> What is being asked: Each line of the data below that carries the word "substitution" needs to be copied.

Top of Working data

PBEsol run on Bi3SbTe6 [No. 11], (010) face, thickness t = 6.5 Å finished: work function = 4.24 eV
r²SCAN+D3(BJ) run on W2STe3 [Pm], sheet, 1 layer (remark: doubtful) finished: ionization energy = 4.88 eV
r²SCAN run on Al2O3 [C2/c], (010) surface, 11.5 Å film finished: electron affinity = 3.09 eV; vs expt.: Al2O3 (phase not stated): electron affinity 1 eV
HISS+SOC run on Ag2TeS3 [No. 9], (010) face, thickness t = 11.4 Å finished: electron affinity = 3.24 eV
HSE06 run on In6P5As [C2] finished: computed band gap = 1.19 eV
PBEsol run on CuAl11 [C2/m], (100) surface, 7.2 Å film finished: density of states within about 0.2 eV of the Fermi level = 0.436 states/eV per atom
HSE12 run on Ta3Nb8 [No. 12], (001) face, thickness t = 6.2 Å finished: work function = 3.69 eV
EAM (force field) run on ZrMo4 [No. 87], (100) face, thickness t = 14.3 Å finished: surface energy = 2.33 J/m2
GFN1-xTB (tight binding) run on LiAg3Cl4 [No. 121] finished: bulk modulus = 38 GPa
HSE06 run on Mg3ZnW4N8 [No. 12] finished: computed band gap = 1.40 eV
r²SCAN run on Ir4Rh [No. 166], neutral Rh on the Ir site (RhIr) (next to 9 Ir and 3 Rh), 35 atoms per supercell finished: density of states within about 0.4 eV of the Fermi level = 0.993 states/eV per atom
PBEsol run on LuScV3O8 [No. 8] finished: density of states within about 0.4 eV of the Fermi level = 0.493 states/eV per atom, spin polarisation near the Fermi level = 79.36 %, largest spin moment on one atom = 1.580 μB
LDA run on Sn3GeO8 [No. 8], neutral Ge on the Sn site (GeSn) (site 3 of 3), 36-atom cell, μ_i = μ_i(pure element) (remark: doubtful: it includes the strain energy of another functional's geometry) finished: defect formation energy = -0.01 eV
r²SCAN run on TiMoN [No. 109], (110) face, thickness t = 5.9 Å finished: work function = 3.49 eV
v2-sregTM run on Sr2Ag [No. 140], (101) face, thickness t = 10.5 Å finished: work function = 2.66 eV
HSE06 run on RbBiF6 [No. 148], (11-20) face, thickness t = 3.9 Å finished: computed smallest direct gap = 5.718 eV
PBEsol run on KNaPdSe2 [Cmc21] finished: bulk modulus = 32 GPa
rev-vdW-DF2 run on AuAsTe [P-1] finished: density of states within about 0.2 eV of the Fermi level = 0.329 states/eV per atom
HSE06 run on CoNi2, (001) thin film, parent-cubic {111} orientation, thickness of about 12 Å, with replacement of the outermost nickel by iron finished: computed band gap = 0.00 eV
r²SCAN+D3(BJ) run on Ge3SiC4 [No. 6] finished: density of states within about 0.4 eV of the Fermi level = 0.210 states/eV per atom
PBEsol run on RbSrCl3 [No. 62] finished: elastic Debye temperature = 177.9 K
HSE06 run on In4GaP2As3 [C2], (100) surface, 14.0 Å film finished: computed band gap = 1.43 eV
PET-MAD-S 1.6 (machine-learned potential) run on In2F3 [No. 12] (remark: without LO-TO splitting) finished: top optical phonon = 390 cm-1
r²SCAN run on ZrTiZnGa [No. 119] finished: density of states within about 0.2 eV of the Fermi level = 0.743 states/eV per atom, mean Fermi velocity = 3.200 10⁵ m/s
Calculations on the (112̄0) facet of AlCoTi₂ (R3m, no. 160) (8.5 Å film) with r2SCAN (remark: doubtful) yield a net moment of 0.32 μB/atom.
Calculations on antimony replacing zinc (site 2 of 2) in monoclinic zinc diarsenide (1 in 8) with MS1 (remark: doubtful: it includes the strain energy of another functional's geometry) yield a substitution energy of 1.96 eV.
With PBEsol, we obtain for the (11-20) surface of Pt2SnBi (P-6m2) (4.2 Å film) a surface energy of 0.69 J/m2.
Calculations on the (1 0 0) facet of TiZr₂HfO₈ (Imm2, no. 44) (10.1 Å film) with PBEsol (remark: doubtful: a label or description may not fit the structure that was computed) yield a surface energy of 1.04 J/m2.
Calculations on cadmium replacing scandium (site 1 of 2) in ScLu₃O₆ (R3̄, no. 148) (1 in 4) with TM yield a calculated widest gap near the Fermi level of 3.446 eV and a calculated gap between filled and empty levels of 0.000 eV.
Calculations on a film with its surfaces parallel to the (010) planes of InTl₄I₅ (about 10 Å thick, with Au for the outermost In) with HISS yield a calculated smallest direct gap of 2.208 eV.
With HSE06, we obtain for the (101̄0) facet of Zn₄Sc₃Si₂ (P6̄2m, no. 189) (22.2 Å film) (remark: doubtful: it includes the strain energy of another functional's geometry) a surface energy of 1.57 J/m2.
Calculations on AlCuRh (Fmmm, no. 69) with HSE06 yield a density of states within about 0.4 eV of the Fermi level of 0.280 states/eV per atom.
With LDA, we obtain for a neutral lithium interstitial in aluminum chloride (R3̄, no. 148) (32-atom cell) (remark: doubtful) a net spin moment of the cell of 0.003 μB and a largest spin moment on one atom of 0.000 μB.
With HSE06, we obtain for Cd3Zn2Se2Te3 (R3m) a calculated smallest direct gap of 1.197 eV.
With r2SCAN+D3(BJ), we obtain for rhodium replacing copper in infinite-layer CuCaO₂ (1 in 8) a density of states within about 0.4 eV of the Fermi level of 0.145 states/eV per atom, a spin polarisation near the Fermi level of -58.37 %, a net spin moment of the cell of 2.036 μB and a largest spin moment on one atom of 0.707 μB.
Calculations on MnFe3Co (Cm) with HSE06 (remark: doubtful: it includes the strain energy of another functional's geometry) yield an energy of formation of 0.16 eV/atom.
Calculations on a film with its surfaces parallel to the (010) planes of Rh₂Ti (about 8 Å thick, with Ir for the outermost Rh) with r2SCAN yield a work function of 4.69 eV.
Calculations on CrCu₄Se₄ (I4̄2m, no. 121) with r2SCAN yield a lattice constant a of 5.578 Å and a lattice constant c of 11.24 Å.
With r2SCAN, we obtain for Ta substituting for Hf in HfCo2Al (Fm-3m) (1 in 8) a substitution energy of 0.05 eV.
Calculations on a neutral sodium vacancy in NaCsSe (P4/nmm, no. 129) (24-atom cell) with vdW-DF-cx yield a net spin moment of the cell of 0.905 μB and a largest spin moment on one atom of 0.103 μB.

First-principles data

PtAuAg2 in #160 was studied in MACE-MPA-0 (machine-learned potential), where its formation energy equals -0.01 eV/atom.
Within PBEsol+SOC, Nb6AlSb in #200 (1 + 1 superlattice) is found to have a theoretical band gap of 0.00 eV.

Simulation summary

compound	symmetry	case	method	ΔEf [eV]
rhombohedral Pt2Cu4Al9	R3, rhombohedral	neutral aluminum vacancy defect (site 4 of 5), 30-atom host supercell, chemical potentials taken from the elemental phases	DFT (PBEsol)	1.24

Calculated properties

Q: What does DFT (r2SCAN) give for YGa3Ge (I4/mmm, #139)?
A: The net moment is 0.00 μB per atom.

Q: What does r²SCAN+rVV10 give for MgV2Se4 (I-4m2, #119)?
A: The energy of formation is -1.06 eV per atom.

Q: What does DFT (r2SCAN) give for Lu2V3Ge4 (Pnma, #62)?
A: The net moment is 0.00 μB per atom.

Q: What does r²SCAN+rVV10 give for YCr2As3 (P63/mmc)?
A: The volume is 18.9 Å³ per atom.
Simulation summary

* tetragonal Y2Pd2In (space group #127), cadmium dopant on a palladium site (CdPd), on 1 of 12 sublattice sites: HSE06 hybrid DFT mean density of states in a window of roughly ±0.4 eV centred on E_F 0.465 states/eV per atom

At the rVV10 level, KPN2 (space group Fd-3m) (remark: doubtful) shows a harmonic average of the effective mass of holes over crystal directions of 0.749 mₑ.
According to r2SCAN+D4, CdSbO2Cl (space group P2_1/m) has a harmonic average of the effective mass of holes over crystal directions of 1.168 mₑ.
According to PBEsol, Mg2Cd2ZnSe5 (space group I-4m2) has a harmonic average of the effective mass of holes over crystal directions of 0.322 mₑ, a shear modulus (VRH average) of 16.78 GPa, a VRH-averaged elastic modulus E of 45.46 GPa, an elastic stiffness c11 of 80.16 GPa and an elastic stiffness c12 of 30.55 GPa.
According to r2SCAN+D3(BJ), BaSr3Mg2P4 (space group Cm) has a harmonic average of the effective mass of holes over crystal directions of 0.605 mₑ.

Calculated properties

Within r2SCAN+rVV10, the thallium aluminum selenide TlAlSe2 (space group #140) is found to have a hole mass in the heaviest direction of 3.762 mₑ, a holes' distance to the next band at their edge of 0.68 eV, a mean mass of the heavier carrier of 0.57 mₑ and a contrast between the electrons' and the holes' directions of 22.2.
{"compound": "HfTiPtSe6", "space_group": "P3m1", "method": "BEEF-vdW", "cell volume per atom [Å^3/atom]": 25.6}
{"compound": "Sn₂Ge₂RuP₄", "space_group": "No. 1", "method": "HSE06", "mean interatomic distance between tin and its 4 nearest neighbouring atoms [angstrom]": 2.526}
{"compound": "LaAuGa₆", "space_group": "No. 123", "system": "under biaxial strain of -2% in the (100) plane", "method": "PET-OMat-S (machine-learned potential)", "lowest ω_opt(Γ) (< 0 if imaginary) [cm^-1]": 39.29}
{"compound": "GaAlB₂N₄", "space_group": "No. 6", "method": "r2SCAN", "longitudinal sound speed in the polycrystalline material [km/s]": 10.79, "aggregate shear-wave velocity V_S [km/s]": 6.424, "Debye characteristic temperature from elastic data [K]": 1049}
{"compound": "MgSi₂O₅", "space_group": "No. 63", "method": "SevenNet-l3i5 (machine-learned potential)", "compression modulus [GPa]": 158}
{"compound": "CoNiCuAl₃", "space_group": "No. 156", "system": "under biaxial strain of -0.8% in the (112̄0) plane", "method": "EAM (force field)", "cell volume per atom [Å^3/atom]": 13.2}
{"compound": "In₃Ga₃Sb₄As₂", "space_group": "No. 156", "method": "r2SCAN", "cell volume per atom [Å^3/atom]": 29.9}
{"compound": "MnSc₂S₂Se₂", "space_group": "No. 1", "method": "HSE06", "cell volume per atom [Å^3/atom]": 27.8}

Bottom of Working data

> Task answer:
Calculations on antimony replacing zinc (site 2 of 2) in monoclinic zinc diarsenide (1 in 8) with MS1 (remark: doubtful: it includes the strain energy of another functional's geometry) yield a substitution energy of 1.96 eV.
With r2SCAN, we obtain for Ta substituting for Hf in HfCo2Al (Fm-3m) (1 in 8) a substitution energy of 0.05 eV.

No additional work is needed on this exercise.